**YOUR GOAL**
Report, as a single figure, how many lines in the records below include "triclinic".

[Collected data]
┄┄┄┄┄┄

Simulation summary

Cs2LaPu3O12 (C2/m) | r²SCAN | hole effective density of states (Nv) at room temperature 3.2e+20 cm^-3 | energy separation to the next valence band of the same spin 0.01 eV | depth of the opposite-spin valence-band top below the VBM 0.59 eV
vanadium(IV) oxyfluoride (C2, monoclinic) | r2SCAN+U | hole effective density of states (Nv) at room temperature 1.1e+21 cm^-3 | energy separation to the next valence band of the same spin 0.00 eV | depth of the opposite-spin valence-band top below the VBM 0.13 eV
Na2PaU2Se6 (C2/m, monoclinic) | r2SCAN+rVV10 | hole effective density of states (Nv) at room temperature 8.7e+20 cm^-3 | energy separation to the next valence band of the same spin 0.00 eV | depth of the opposite-spin valence-band top below the VBM 2.10 eV
SrTcF6 (R-3) | r²SCAN | hole effective density of states (Nv) at room temperature 2.6e+21 cm^-3 | energy separation to the next valence band of the same spin 0.00 eV | depth of the opposite-spin valence-band top below the VBM 2.46 eV
FeThCl6 (C2/c, monoclinic) | r2SCAN+U+rVV10 | hole effective density of states (Nv) at room temperature 2e+21 cm^-3 | energy separation to the next valence band of the same spin 0.78 eV
α-KMo2O2(PO4)(P2O7) | r2SCAN+U | hole effective density of states (Nv) at room temperature 1e+20 cm^-3 | energy separation to the next valence band of the same spin 0.12 eV | depth of the opposite-spin valence-band top below the VBM 1.23 eV
Cs2Pu2HfSe6 (C2/m, monoclinic) | r2SCAN+rVV10 | hole effective density of states (Nv) at room temperature 2.1e+19 cm^-3 | energy separation to the next valence band of the same spin 0.14 eV | depth of the opposite-spin valence-band top below the VBM 1.26 eV
Cr2Ti3Sb(PO4)6 (P1, triclinic) | r2SCAN+U | hole effective density of states (Nv) at room temperature 1.5e+21 cm^-3 | energy separation to the next valence band of the same spin 0.73 eV | depth of the opposite-spin valence-band top below the VBM 0.01 eV
Rb3Np(PO4)2 (C2/m) | r²SCAN | hole effective density of states (Nv) at room temperature 9.8e+20 cm^-3 | energy separation to the next valence band of the same spin 0.00 eV
Ba2LaWO6 (P21/c, monoclinic) | r2SCAN+U | hole effective density of states (Nv) at room temperature 3.9e+20 cm^-3 | energy separation to the next valence band of the same spin 0.00 eV | depth of the opposite-spin valence-band top below the VBM 2.40 eV
TlSnVF6 (P1, triclinic) | r2SCAN+U | hole effective density of states (Nv) at room temperature 8.1e+20 cm^-3 | energy separation to the next valence band of the same spin 0.04 eV | depth of the opposite-spin valence-band top below the VBM 1.26 eV
Ba2CoNpO6 (Fm-3m) | r2SCAN+U | hole effective density of states (Nv) at room temperature 9.2e+20 cm^-3 | energy separation to the next valence band of the same spin 0.00 eV | depth of the opposite-spin valence-band top below the VBM 0.04 eV
BaMnWO6 (P312, trigonal) | r2SCAN+U | hole effective density of states (Nv) at room temperature 1.2e+20 cm^-3 | energy separation to the next valence band of the same spin 0.27 eV | depth of the opposite-spin valence-band top below the VBM 0.15 eV
Yb(OH)3 (R-3) | r²SCAN | hole effective density of states (Nv) at room temperature 3.4e+20 cm^-3 | energy separation to the next valence band of the same spin 0.00 eV | depth of the opposite-spin valence-band top below the VBM 0.61 eV
K2MoH7 (C2/c, monoclinic) | r²SCAN | hole effective density of states (Nv) at room temperature 5.9e+20 cm^-3 | energy separation to the next valence band of the same spin 0.01 eV | depth of the opposite-spin valence-band top below the VBM 1.71 eV
Li7Ti5O12 (P1, triclinic) | r2SCAN+U | hole effective density of states (Nv) at room temperature 1.3e+20 cm^-3 | energy separation to the next valence band of the same spin 0.33 eV
C8H6EuNO8 (P-1, triclinic) | r2SCAN+rVV10 | hole effective density of states (Nv) at room temperature 3.6e+20 cm^-3 | energy separation to the next valence band of the same spin 0.01 eV | depth of the opposite-spin valence-band top below the VBM 0.16 eV
Ba2GdPaO6 (Fm-3m) | r²SCAN | hole effective density of states (Nv) at room temperature 2.1e+20 cm^-3 | energy separation to the next valence band of the same spin 0.00 eV | depth of the opposite-spin valence-band top below the VBM 0.39 eV
CoPa2S6 (P21/c, monoclinic) | r²SCAN | hole effective density of states (Nv) at room temperature 9.6e+19 cm^-3 | energy separation to the next valence band of the same spin 0.00 eV | depth of the opposite-spin valence-band top below the VBM 0.05 eV
Rb2CoCrS4 (Fddd, orthorhombic) | r2SCAN+rVV10 | hole effective density of states (Nv) at room temperature 6.2e+20 cm^-3 | energy separation to the next valence band of the same spin 0.00 eV | depth of the opposite-spin valence-band top below the VBM 0.73 eV
Li2AgUCl8 (P-1, triclinic) | r2SCAN+U | hole effective density of states (Nv) at room temperature 4.1e+20 cm^-3 | energy separation to the next valence band of the same spin 0.58 eV | depth of the opposite-spin valence-band top below the VBM 0.00 eV
CaU(PO4)2 (Pnma, orthorhombic) | r2SCAN+U | hole effective density of states (Nv) at room temperature 2.6e+21 cm^-3 | energy separation to the next valence band of the same spin 0.00 eV | depth of the opposite-spin valence-band top below the VBM 1.52 eV
Ba4SrRu3O12 (P63mc, hexagonal) | r²SCAN | hole effective density of states (Nv) at room temperature 1.5e+20 cm^-3 | energy separation to the next valence band of the same spin 0.00 eV | depth of the opposite-spin valence-band top below the VBM 0.20 eV
BaMo2(P2O7)2 (C2/c, monoclinic) | r2SCAN+U | hole effective density of states (Nv) at room temperature 4.3e+20 cm^-3 | energy separation to the next valence band of the same spin 0.00 eV | depth of the opposite-spin valence-band top below the VBM 0.33 eV
MgMoF6 (R-3, rhombohedral) | r2SCAN+U | hole effective density of states (Nv) at room temperature 2.4e+21 cm^-3 | energy separation to the next valence band of the same spin 0.00 eV | depth of the opposite-spin valence-band top below the VBM 2.96 eV
Mn5Ti(PO4)6 (P1, triclinic) | r2SCAN+U | hole effective density of states (Nv) at room temperature 9e+19 cm^-3 | energy separation to the next valence band of the same spin 0.24 eV | depth of the opposite-spin valence-band top below the VBM 0.15 eV
BiMn2ScO6 (R3, rhombohedral) | r2SCAN+U | hole effective density of states (Nv) at room temperature 5.9e+19 cm^-3 | energy separation to the next valence band of the same spin 0.25 eV | depth of the opposite-spin valence-band top below the VBM 0.93 eV
GaVF6 (R-3, rhombohedral) | r2SCAN+U | hole effective density of states (Nv) at room temperature 1.9e+21 cm^-3 | energy separation to the next valence band of the same spin 0.00 eV
TlTiSn2Cl8 (P-1) | r2SCAN+U+rVV10 | hole effective density of states (Nv) at room temperature 2e+20 cm^-3 | energy separation to the next valence band of the same spin 0.75 eV | depth of the opposite-spin valence-band top below the VBM 0.71 eV
Ac2AgPuO8 (P-1, triclinic) | r²SCAN | hole effective density of states (Nv) at room temperature 7.2e+20 cm^-3 | energy separation to the next valence band of the same spin 0.00 eV | depth of the opposite-spin valence-band top below the VBM 0.01 eV
CsCeSeS (P-6m2, hexagonal) | r2SCAN+rVV10 | hole effective density of states (Nv) at room temperature 2.5e+21 cm^-3 | energy separation to the next valence band of the same spin 0.00 eV | depth of the opposite-spin valence-band top below the VBM 1.77 eV
Ba2EuNbO6 (C2/c, monoclinic) | r²SCAN | hole effective density of states (Nv) at room temperature 2.2e+20 cm^-3 | energy separation to the next valence band of the same spin 0.00 eV | depth of the opposite-spin valence-band top below the VBM 0.72 eV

┄┄┄┄┄┄

**TASK ANSWER**
7